[TASK INSTRUCTIONS]: Output exactly the lines below, starting with the line that has "rhombohedral Mg4SSe2Te; #160;" and going on through the line that has "C2H4P4; Cc; -;", both included, and no other lines.

[DATA TO EXAMINE]:
Compound; Symmetry; System; Functional; Remark; Result
hexagonal CuSi; #194; -; HSE06 hybrid DFT; doubtful: it includes the strain energy of another functional's geometry; enthalpy of formation 0.52 eV atom⁻¹
triclinic C9H5F3MoO3; #1; at 2 GPa; HSE06+D3(BJ); -; calculated bandgap 4.23 eV
tetragonal Sc5Sb4Te; #87; -; DFT (PBEsol); -; "DOS near E_F (about ±0.2 eV) 0.276 states/eV per atom; Hill shear modulus 40.69 GPa; Hill-averaged Young's modulus 102.8 GPa; elastic stiffness c11 154.9 GPa; elastic stiffness c12 40.15 GPa; elastic stiffness c13 21.24 GPa"
cubic SrMoS3; #221; at 4.5 GPa; r²SCAN+SOC; -; mean atomic volume 20.6 A^3/atom
triclinic C7H3ClN2O2; #2; at 1.5 GPa; DFT-LDA; doubtful; average electron effective mass 7.04 m0
tetragonal Sr2WO4; #139; +2% biaxial strain in the (100) plane; r2SCAN meta-GGA; -; "DOS near E_F (about ±0.2 eV) 0.300 states/eV per atom; strain energy 7.446 meV atom⁻¹; average in-plane stress (tensile positive) 4.234 GPa"
TiMo4Ru; C2/m; -; PET-OMat-S (machine-learned potential); without LO-TO splitting; ω_max(Γ) 279 cm-1
TiVO4; I41md; -1% uniaxial strain along [100]; HSE06 hybrid DFT; -; largest local spin magnetic moment μ_spin 1.008 μB
NbW3S3Se5; P3m1; +2% biaxial strain in the (0001) plane, other dimensions held; GFN1-xTB (tight binding); doubtful: it relaxed to a cell whose proportions differ from the given one's by over 8%; calculated bandgap 0.00 eV
cubic LaZn3O4; #223; -; SevenNet-0 (machine-learned potential); -; bulk modulus K 130 GPa
orthorhombic BaCaTi2O6; #25; +2.4% biaxial strain in the (100) plane; r2SCAN meta-GGA; -; calculated bandgap 2.85 eV
C8H14O4; P1; +1% biaxial strain in the (010) plane; r²SCAN0; -; calculated bandgap 7.87 eV
VCo3Pd2; C2/m; -; DFT (PBEsol); doubtful; mean atomic volume 12.1 A^3/atom
tetragonal Pd4Ni3Ga; #139; -; MACE-MPA-0 (machine-learned potential); -; mean atomic volume 13.6 A^3/atom
tetragonal Lu2Pd3ZnSi4; #115; -; MACE-MPA-0 (machine-learned potential); -; enthalpy of formation -0.73 eV atom⁻¹
tetragonal Y2CoPdC; #123; -1% biaxial strain in the (001) plane; r2SCAN meta-GGA; -; calculated bandgap 0.00 eV
PbHgSeTe; P3m1; -; HSE06@PBE; -; calculated bandgap 0.43 eV
trigonal Zn3STe2; #156; -; HSE06 hybrid DFT; -; "calculated smallest direct gap 1.218 eV; harmonic mean of the directional hole effective masses 0.324 m0"
orthorhombic SiS; #36; +2.25% uniaxial strain along [100], other dimensions held; HSE06+D3(BJ); doubtful: the cells may differ in a second way, such as a distortion that only some of them made, so their differences needn't come from the stated change; calculated smallest direct gap 0.772 eV
rhombohedral Mg4SSe2Te; #160; -; DFT (PBEsol); -; harmonic mean of the directional hole effective masses 0.465 m0
hexagonal Zr4ZnC2Bi; #187; -; r2SCAN meta-GGA; -; mean atomic volume 17.9 A^3/atom
C2H4P4; Cc; -; rVV10; -; average electron effective mass 0.89 m0
SnPbSSe; Pm; -; rev-vdW-DF2; -; average electron effective mass 0.20 m0
orthorhombic FePdPtAu5; #25; -; r2SCAN meta-GGA; not the ground state; enthalpy of formation 0.02 eV atom⁻¹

[RESPONSE TO THIS EXERCISE]:
rhombohedral Mg4SSe2Te; #160; -; DFT (PBEsol); -; harmonic mean of the directional hole effective masses 0.465 m0
hexagonal Zr4ZnC2Bi; #187; -; r2SCAN meta-GGA; -; mean atomic volume 17.9 A^3/atom
C2H4P4; Cc; -; rVV10; -; average electron effective mass 0.89 m0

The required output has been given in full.